The answer must be an exact copy of every entry.

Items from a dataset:
┄┄┄┄┄┄┄┄┄┄┄┄┄┄┄┄┄┄┄┄

an O vacancy with added 2 F near the interface of amorphous HfO2 on amorphous In2O3, 1.0 Å into the amorphous HfO2 from interface 1
functional: r2SCAN meta-GGA
remark: one site in one model; shallow levels aren't counted
q for E$_{VBM}$ ≤ E$_{F}$ ≤ E$_{CBM}$ in a-In$_{2}$O$_{3}$: 0.00 e

Sb_4 on α-cristobalite SiO$_{2}$(101) with 4.9 F/nm², lowest in energy among the heaped or upright isomers
functional: r²SCAN+rVV10
d$_{min}$(Sb-Sb) in the cluster: 2.82 Å
shortest distance to a surface F atom: 3.60 Å
net Bader charge of the cluster: 0.07 e
Hirshfeld net spin population N↑ − N↓ of the cluster: 0.0 μB
cluster–support adhesion energy, E$_{adh}$ (gas-phase cluster fixed in the adsorbed geometry as reference, positive for binding): 0.38 eV

CuAu-ordered Ga$_{0.5}$Al$_{0.5}$As (P$\bar{4}$m2, tetragonal), point defect La$_{\mathrm{Al}}$, alloy with an ordered atomic arrangement
functional: HSE06 hybrid DFT
remark: this charge state isn't settled
nearest-neighbour distance d$_{NN}$ of La (neighbour: As), charge +2: 2.80 Å
magnitude of the La displacement from its lattice site for defect charge +2: 0.93 Å
nearest-neighbour distance d$_{NN}$ of La (neighbour: As), charge 0: 2.78 Å
magnitude of the La displacement from its lattice site for defect charge 0: 0.95 Å

pristine Ru(0001), reaction RuO4 → RuO3* + O* at a full inhibitor layer of methanethiol (bound by MeSH → CH3S* + ½ H2; 6.3 per nm²), lateral cell area 1.57 nm², under 10 Pa of gas
functional: transition-state theory on optB88-vdW//r²SCAN+rVV10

┄┄┄┄┄┄┄┄┄┄┄┄┄┄┄┄┄┄┄┄

# RESULT OF THIS TASK
an O vacancy with added 2 F near the interface of amorphous HfO2 on amorphous In2O3, 1.0 Å into the amorphous HfO2 from interface 1
functional: r2SCAN meta-GGA
remark: one site in one model; shallow levels aren't counted
q for E$_{VBM}$ ≤ E$_{F}$ ≤ E$_{CBM}$ in a-In$_{2}$O$_{3}$: 0.00 e

Sb_4 on α-cristobalite SiO$_{2}$(101) with 4.9 F/nm², lowest in energy among the heaped or upright isomers
functional: r²SCAN+rVV10
d$_{min}$(Sb-Sb) in the cluster: 2.82 Å
shortest distance to a surface F atom: 3.60 Å
net Bader charge of the cluster: 0.07 e
Hirshfeld net spin population N↑ − N↓ of the cluster: 0.0 μB
cluster–support adhesion energy, E$_{adh}$ (gas-phase cluster fixed in the adsorbed geometry as reference, positive for binding): 0.38 eV

CuAu-ordered Ga$_{0.5}$Al$_{0.5}$As (P$\bar{4}$m2, tetragonal), point defect La$_{\mathrm{Al}}$, alloy with an ordered atomic arrangement
functional: HSE06 hybrid DFT
remark: this charge state isn't settled
nearest-neighbour distance d$_{NN}$ of La (neighbour: As), charge +2: 2.80 Å
magnitude of the La displacement from its lattice site for defect charge +2: 0.93 Å
nearest-neighbour distance d$_{NN}$ of La (neighbour: As), charge 0: 2.78 Å
magnitude of the La displacement from its lattice site for defect charge 0: 0.95 Å

pristine Ru(0001), reaction RuO4 → RuO3* + O* at a full inhibitor layer of methanethiol (bound by MeSH → CH3S* + ½ H2; 6.3 per nm²), lateral cell area 1.57 nm², under 10 Pa of gas
functional: transition-state theory on optB88-vdW//r²SCAN+rVV10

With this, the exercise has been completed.